WORK TASK:
The answer is a stretch of the material below, returned exactly: the line containing "amorphous (Y2O3)0.302(Al2O3)0.286(TiO2)0.413; -;", the line containing "Values estimated by", and all lines between.

________

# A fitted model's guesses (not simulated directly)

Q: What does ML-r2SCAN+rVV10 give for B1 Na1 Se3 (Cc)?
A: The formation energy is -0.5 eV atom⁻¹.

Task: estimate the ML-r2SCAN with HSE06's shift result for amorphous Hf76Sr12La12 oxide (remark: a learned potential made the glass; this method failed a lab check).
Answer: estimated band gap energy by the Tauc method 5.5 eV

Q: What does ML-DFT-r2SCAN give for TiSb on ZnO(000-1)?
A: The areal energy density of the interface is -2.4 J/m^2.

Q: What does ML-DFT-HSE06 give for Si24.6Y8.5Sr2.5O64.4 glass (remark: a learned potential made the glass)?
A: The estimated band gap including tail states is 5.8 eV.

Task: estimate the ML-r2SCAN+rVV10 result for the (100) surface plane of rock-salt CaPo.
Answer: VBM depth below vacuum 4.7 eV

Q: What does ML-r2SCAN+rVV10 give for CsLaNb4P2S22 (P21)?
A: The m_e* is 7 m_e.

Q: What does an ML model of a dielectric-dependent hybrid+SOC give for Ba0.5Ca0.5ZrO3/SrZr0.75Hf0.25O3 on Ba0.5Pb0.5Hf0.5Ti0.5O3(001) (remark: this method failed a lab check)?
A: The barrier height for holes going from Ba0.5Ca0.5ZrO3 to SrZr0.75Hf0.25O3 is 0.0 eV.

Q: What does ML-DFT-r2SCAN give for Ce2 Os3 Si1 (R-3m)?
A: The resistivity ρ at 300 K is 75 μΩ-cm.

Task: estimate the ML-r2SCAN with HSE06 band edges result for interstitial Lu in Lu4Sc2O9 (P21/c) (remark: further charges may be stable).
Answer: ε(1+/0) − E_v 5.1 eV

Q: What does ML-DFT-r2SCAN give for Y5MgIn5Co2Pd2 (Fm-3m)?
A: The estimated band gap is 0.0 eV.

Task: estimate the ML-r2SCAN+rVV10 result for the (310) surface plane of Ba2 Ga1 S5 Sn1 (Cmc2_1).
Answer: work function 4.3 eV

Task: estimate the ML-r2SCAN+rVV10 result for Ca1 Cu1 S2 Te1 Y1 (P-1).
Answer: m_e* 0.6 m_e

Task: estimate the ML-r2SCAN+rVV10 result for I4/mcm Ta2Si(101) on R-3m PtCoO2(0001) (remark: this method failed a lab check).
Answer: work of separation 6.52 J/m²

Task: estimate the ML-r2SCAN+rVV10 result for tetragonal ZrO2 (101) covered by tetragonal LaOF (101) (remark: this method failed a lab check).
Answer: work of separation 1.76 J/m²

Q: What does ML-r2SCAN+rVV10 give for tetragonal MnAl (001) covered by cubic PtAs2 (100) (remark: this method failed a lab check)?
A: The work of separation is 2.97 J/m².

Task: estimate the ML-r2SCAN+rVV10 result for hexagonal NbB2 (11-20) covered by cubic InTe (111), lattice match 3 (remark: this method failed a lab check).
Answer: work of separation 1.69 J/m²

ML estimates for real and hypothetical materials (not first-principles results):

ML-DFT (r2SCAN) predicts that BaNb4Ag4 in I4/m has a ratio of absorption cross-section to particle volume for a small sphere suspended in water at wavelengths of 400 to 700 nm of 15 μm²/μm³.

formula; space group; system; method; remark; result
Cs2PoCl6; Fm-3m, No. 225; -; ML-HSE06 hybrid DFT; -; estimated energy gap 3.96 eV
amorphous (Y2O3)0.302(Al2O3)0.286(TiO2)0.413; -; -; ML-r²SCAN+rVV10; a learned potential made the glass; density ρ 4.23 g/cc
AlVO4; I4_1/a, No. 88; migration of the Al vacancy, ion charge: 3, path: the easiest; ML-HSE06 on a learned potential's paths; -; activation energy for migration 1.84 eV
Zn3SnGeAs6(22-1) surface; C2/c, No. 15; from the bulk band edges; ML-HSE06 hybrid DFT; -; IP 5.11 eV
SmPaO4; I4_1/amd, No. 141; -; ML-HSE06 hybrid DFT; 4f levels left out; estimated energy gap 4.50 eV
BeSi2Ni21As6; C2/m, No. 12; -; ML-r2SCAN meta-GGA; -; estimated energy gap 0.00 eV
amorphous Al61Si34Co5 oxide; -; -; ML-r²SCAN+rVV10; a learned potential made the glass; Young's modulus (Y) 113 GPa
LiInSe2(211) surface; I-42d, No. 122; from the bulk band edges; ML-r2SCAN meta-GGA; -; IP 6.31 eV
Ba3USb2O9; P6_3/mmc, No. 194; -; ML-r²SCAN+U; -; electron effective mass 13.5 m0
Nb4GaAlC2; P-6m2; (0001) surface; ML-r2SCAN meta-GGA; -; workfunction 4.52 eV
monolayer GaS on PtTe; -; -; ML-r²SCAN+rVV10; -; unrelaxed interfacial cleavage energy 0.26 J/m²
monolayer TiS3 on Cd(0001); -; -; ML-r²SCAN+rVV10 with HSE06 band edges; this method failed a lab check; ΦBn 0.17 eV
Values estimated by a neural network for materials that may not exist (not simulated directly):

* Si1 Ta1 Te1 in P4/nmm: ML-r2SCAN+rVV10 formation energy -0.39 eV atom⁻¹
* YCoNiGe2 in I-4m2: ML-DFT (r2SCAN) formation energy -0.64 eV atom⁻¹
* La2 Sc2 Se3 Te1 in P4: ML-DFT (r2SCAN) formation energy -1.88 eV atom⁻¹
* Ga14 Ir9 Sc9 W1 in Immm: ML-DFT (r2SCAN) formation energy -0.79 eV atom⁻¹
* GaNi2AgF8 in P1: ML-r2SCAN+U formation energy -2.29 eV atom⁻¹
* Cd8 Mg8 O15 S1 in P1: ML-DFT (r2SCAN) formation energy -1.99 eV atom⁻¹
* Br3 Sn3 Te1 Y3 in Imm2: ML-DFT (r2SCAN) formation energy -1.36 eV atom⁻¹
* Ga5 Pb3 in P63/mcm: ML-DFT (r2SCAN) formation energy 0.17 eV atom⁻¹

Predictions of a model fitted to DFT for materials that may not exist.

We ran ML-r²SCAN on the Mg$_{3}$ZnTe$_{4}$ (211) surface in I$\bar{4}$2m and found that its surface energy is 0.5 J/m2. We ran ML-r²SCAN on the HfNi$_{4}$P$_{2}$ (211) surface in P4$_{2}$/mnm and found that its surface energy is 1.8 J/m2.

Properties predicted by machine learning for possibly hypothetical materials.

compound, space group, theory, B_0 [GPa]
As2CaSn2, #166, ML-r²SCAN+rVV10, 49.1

________

RESPONSE BELOW:
amorphous (Y2O3)0.302(Al2O3)0.286(TiO2)0.413; -; -; ML-r²SCAN+rVV10; a learned potential made the glass; density ρ 4.23 g/cc
AlVO4; I4_1/a, No. 88; migration of the Al vacancy, ion charge: 3, path: the easiest; ML-HSE06 on a learned potential's paths; -; activation energy for migration 1.84 eV
Zn3SnGeAs6(22-1) surface; C2/c, No. 15; from the bulk band edges; ML-HSE06 hybrid DFT; -; IP 5.11 eV
SmPaO4; I4_1/amd, No. 141; -; ML-HSE06 hybrid DFT; 4f levels left out; estimated energy gap 4.50 eV
BeSi2Ni21As6; C2/m, No. 12; -; ML-r2SCAN meta-GGA; -; estimated energy gap 0.00 eV
amorphous Al61Si34Co5 oxide; -; -; ML-r²SCAN+rVV10; a learned potential made the glass; Young's modulus (Y) 113 GPa
LiInSe2(211) surface; I-42d, No. 122; from the bulk band edges; ML-r2SCAN meta-GGA; -; IP 6.31 eV
Ba3USb2O9; P6_3/mmc, No. 194; -; ML-r²SCAN+U; -; electron effective mass 13.5 m0
Nb4GaAlC2; P-6m2; (0001) surface; ML-r2SCAN meta-GGA; -; workfunction 4.52 eV
monolayer GaS on PtTe; -; -; ML-r²SCAN+rVV10; -; unrelaxed interfacial cleavage energy 0.26 J/m²
monolayer TiS3 on Cd(0001); -; -; ML-r²SCAN+rVV10 with HSE06 band edges; this method failed a lab check; ΦBn 0.17 eV
Values estimated by a neural network for materials that may not exist (not simulated directly):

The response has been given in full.